(Work order) Take every line containing "magnetons" from the material and copy it.

^^^^^^^^^^^^^^^^

First-principles data

* MoNb2VSi4 (No. 47), at 12 GPa: vdW-DF-cx cell volume per atom 13.8 Å3/atom
* Cr4Ga (I4/m): r2SCAN meta-GGA bulk modulus 240 GPa
* CuAgSe2 (No. 14): DFT (PBEsol) E_f -0.06 eV/atom
* Mn3CuAl4 (Pmmm), -2.4% biaxial strain in the (001) plane: r2SCAN meta-GGA net magnetization 0.88 Bohr magnetons per atom
* C5H5BrIN (No. 11): rVV10 (remark: without LO-TO splitting) highest Γ-point phonon frequency 3154 1/cm
* demicheleite-(Cl) (BiSCl) (Pnma): r²SCAN+D3(BJ) directionally averaged hole effective mass (harmonic mean) 0.783 m0
* ScGeSbSe4 (No. 160): r²SCAN+rVV10 cell volume per atom 25.1 Å3/atom
* SnReS4 (P2/m): r²SCAN+rVV10 computed bandgap energy 0.00 eV
* BiCu3O4 (No. 121): HSE06 hybrid DFT net magnetization 0.25 Bohr magnetons per atom
* C28H10F8Se4 (P21/c): rVV10 lowest zone-center optical phonon frequency (negative if imaginary) 13.66 1/cm
* SnAl5Ni6 (No. 65): DFT (PBEsol) bulk modulus 168 GPa
* CrB-type manganese monoboride, biaxial ε_∥ = +2%, (001) plane: DFT (PBEsol) first-shell B bond distance (max.) 1.796 angstrom, relative change in the (001) interplanar spacing -1.366 %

^^^^^^^^^^^^^^^^

(Solution to the problem)
* Mn3CuAl4 (Pmmm), -2.4% biaxial strain in the (001) plane: r2SCAN meta-GGA net magnetization 0.88 Bohr magnetons per atom
* BiCu3O4 (No. 121): HSE06 hybrid DFT net magnetization 0.25 Bohr magnetons per atom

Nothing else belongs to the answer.